Could you write out the opening lines of the data, word for word, stopping after the line that contains "10^19 cm⁻³ Li-doped ZnTe"?

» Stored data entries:
········

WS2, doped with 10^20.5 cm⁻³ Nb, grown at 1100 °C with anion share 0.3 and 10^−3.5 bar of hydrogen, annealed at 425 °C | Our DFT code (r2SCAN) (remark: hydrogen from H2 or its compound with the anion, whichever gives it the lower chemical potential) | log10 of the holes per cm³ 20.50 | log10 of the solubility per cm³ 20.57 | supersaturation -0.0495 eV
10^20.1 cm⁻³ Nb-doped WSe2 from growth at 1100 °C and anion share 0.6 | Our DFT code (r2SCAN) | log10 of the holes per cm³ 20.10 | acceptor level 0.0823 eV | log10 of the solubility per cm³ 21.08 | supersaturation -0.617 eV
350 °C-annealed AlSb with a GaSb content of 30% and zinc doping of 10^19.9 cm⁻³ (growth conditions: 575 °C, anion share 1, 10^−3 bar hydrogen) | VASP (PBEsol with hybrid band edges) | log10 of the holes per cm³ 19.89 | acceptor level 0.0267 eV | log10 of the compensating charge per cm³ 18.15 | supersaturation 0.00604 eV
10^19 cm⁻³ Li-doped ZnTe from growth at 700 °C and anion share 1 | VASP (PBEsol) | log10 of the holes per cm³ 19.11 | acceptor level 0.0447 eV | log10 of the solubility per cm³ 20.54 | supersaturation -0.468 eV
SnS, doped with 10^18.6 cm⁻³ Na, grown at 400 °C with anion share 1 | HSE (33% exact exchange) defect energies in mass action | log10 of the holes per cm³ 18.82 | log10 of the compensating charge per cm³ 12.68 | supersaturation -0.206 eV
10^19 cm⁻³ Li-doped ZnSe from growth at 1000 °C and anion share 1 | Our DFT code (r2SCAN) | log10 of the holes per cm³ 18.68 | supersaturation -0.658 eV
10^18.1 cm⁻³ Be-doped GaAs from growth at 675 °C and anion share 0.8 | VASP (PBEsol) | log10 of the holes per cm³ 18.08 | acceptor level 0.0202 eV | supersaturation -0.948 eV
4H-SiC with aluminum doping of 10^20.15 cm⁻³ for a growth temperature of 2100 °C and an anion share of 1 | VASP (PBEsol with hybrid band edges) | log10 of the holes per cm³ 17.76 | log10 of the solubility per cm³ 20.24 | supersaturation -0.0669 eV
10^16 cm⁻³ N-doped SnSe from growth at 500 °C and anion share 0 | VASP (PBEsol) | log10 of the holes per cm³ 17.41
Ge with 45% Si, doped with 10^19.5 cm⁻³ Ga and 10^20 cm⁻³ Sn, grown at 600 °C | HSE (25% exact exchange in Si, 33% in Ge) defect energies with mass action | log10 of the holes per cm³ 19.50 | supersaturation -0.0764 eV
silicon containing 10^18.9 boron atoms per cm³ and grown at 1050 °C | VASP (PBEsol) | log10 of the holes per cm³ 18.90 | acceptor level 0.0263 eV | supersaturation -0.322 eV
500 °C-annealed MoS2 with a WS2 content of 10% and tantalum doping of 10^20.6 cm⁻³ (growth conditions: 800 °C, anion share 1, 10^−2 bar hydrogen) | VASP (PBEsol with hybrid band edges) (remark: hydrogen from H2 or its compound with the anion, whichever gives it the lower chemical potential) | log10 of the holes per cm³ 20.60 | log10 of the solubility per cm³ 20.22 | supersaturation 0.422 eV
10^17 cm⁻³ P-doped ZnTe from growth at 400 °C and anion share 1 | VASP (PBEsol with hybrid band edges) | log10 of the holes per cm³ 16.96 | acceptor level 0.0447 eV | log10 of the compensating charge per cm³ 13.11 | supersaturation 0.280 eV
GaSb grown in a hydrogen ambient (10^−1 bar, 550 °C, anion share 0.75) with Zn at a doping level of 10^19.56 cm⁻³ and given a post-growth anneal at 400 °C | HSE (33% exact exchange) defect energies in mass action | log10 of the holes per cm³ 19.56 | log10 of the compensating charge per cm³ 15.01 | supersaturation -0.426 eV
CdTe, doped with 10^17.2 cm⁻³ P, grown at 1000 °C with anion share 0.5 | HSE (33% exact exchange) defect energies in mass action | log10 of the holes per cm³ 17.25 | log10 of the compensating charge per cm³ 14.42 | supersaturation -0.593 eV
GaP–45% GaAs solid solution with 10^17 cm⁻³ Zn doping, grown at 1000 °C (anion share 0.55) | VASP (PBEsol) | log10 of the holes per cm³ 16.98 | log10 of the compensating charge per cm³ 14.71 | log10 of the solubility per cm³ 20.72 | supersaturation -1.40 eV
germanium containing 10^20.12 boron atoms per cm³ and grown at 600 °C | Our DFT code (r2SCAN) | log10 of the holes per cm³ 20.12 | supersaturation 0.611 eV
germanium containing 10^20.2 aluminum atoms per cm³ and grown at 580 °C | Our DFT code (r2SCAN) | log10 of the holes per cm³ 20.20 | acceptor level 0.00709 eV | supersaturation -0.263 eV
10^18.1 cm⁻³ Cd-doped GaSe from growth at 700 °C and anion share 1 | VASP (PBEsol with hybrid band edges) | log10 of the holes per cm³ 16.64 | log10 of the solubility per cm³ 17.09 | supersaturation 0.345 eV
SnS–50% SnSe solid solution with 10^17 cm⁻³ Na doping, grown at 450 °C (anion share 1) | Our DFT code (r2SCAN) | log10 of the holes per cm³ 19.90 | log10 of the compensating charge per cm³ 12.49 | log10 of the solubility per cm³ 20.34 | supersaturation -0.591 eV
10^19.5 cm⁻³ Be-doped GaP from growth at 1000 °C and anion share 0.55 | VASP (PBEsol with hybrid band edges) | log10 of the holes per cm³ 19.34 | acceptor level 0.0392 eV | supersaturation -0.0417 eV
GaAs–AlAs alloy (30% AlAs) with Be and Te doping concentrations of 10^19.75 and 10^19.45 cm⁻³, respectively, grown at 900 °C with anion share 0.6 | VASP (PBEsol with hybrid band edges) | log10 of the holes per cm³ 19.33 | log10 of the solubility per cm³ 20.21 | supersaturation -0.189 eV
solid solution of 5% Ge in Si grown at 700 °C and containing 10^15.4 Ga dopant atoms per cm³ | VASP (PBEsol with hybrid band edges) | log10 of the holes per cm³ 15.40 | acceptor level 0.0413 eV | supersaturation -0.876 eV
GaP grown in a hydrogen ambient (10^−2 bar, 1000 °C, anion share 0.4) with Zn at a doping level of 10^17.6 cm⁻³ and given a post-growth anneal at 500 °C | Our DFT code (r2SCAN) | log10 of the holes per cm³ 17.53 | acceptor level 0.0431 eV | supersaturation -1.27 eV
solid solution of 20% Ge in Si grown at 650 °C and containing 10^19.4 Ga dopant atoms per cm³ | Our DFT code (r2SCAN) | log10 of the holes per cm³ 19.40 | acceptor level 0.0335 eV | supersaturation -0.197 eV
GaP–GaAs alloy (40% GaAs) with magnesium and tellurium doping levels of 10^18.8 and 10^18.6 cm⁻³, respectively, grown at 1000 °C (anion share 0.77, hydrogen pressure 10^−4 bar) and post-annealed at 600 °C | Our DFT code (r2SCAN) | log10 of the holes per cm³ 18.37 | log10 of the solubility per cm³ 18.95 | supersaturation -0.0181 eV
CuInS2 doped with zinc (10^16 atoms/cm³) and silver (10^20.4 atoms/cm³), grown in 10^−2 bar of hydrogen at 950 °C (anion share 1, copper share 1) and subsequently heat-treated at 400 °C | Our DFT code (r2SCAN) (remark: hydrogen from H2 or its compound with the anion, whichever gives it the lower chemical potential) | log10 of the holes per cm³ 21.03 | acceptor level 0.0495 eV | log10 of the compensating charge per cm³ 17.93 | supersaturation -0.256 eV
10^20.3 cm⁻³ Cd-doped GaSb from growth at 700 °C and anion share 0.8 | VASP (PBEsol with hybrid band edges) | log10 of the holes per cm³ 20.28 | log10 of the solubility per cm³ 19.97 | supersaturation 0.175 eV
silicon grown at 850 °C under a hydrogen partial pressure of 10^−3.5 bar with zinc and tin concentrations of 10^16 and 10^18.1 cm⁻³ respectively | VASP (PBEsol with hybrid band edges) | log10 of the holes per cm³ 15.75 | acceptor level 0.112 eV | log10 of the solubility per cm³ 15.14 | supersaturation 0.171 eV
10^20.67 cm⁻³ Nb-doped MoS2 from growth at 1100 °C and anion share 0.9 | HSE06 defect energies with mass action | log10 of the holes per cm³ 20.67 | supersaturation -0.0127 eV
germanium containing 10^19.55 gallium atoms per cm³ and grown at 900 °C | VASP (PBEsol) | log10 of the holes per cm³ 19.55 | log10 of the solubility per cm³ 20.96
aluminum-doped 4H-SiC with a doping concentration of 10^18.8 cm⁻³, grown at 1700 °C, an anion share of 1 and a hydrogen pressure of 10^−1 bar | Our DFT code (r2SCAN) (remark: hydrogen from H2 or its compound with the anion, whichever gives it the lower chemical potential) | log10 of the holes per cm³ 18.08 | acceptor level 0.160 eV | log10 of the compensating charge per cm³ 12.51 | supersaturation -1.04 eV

········

» Output below:
WS2, doped with 10^20.5 cm⁻³ Nb, grown at 1100 °C with anion share 0.3 and 10^−3.5 bar of hydrogen, annealed at 425 °C | Our DFT code (r2SCAN) (remark: hydrogen from H2 or its compound with the anion, whichever gives it the lower chemical potential) | log10 of the holes per cm³ 20.50 | log10 of the solubility per cm³ 20.57 | supersaturation -0.0495 eV
10^20.1 cm⁻³ Nb-doped WSe2 from growth at 1100 °C and anion share 0.6 | Our DFT code (r2SCAN) | log10 of the holes per cm³ 20.10 | acceptor level 0.0823 eV | log10 of the solubility per cm³ 21.08 | supersaturation -0.617 eV
350 °C-annealed AlSb with a GaSb content of 30% and zinc doping of 10^19.9 cm⁻³ (growth conditions: 575 °C, anion share 1, 10^−3 bar hydrogen) | VASP (PBEsol with hybrid band edges) | log10 of the holes per cm³ 19.89 | acceptor level 0.0267 eV | log10 of the compensating charge per cm³ 18.15 | supersaturation 0.00604 eV
10^19 cm⁻³ Li-doped ZnTe from growth at 700 °C and anion share 1 | VASP (PBEsol) | log10 of the holes per cm³ 19.11 | acceptor level 0.0447 eV | log10 of the solubility per cm³ 20.54 | supersaturation -0.468 eV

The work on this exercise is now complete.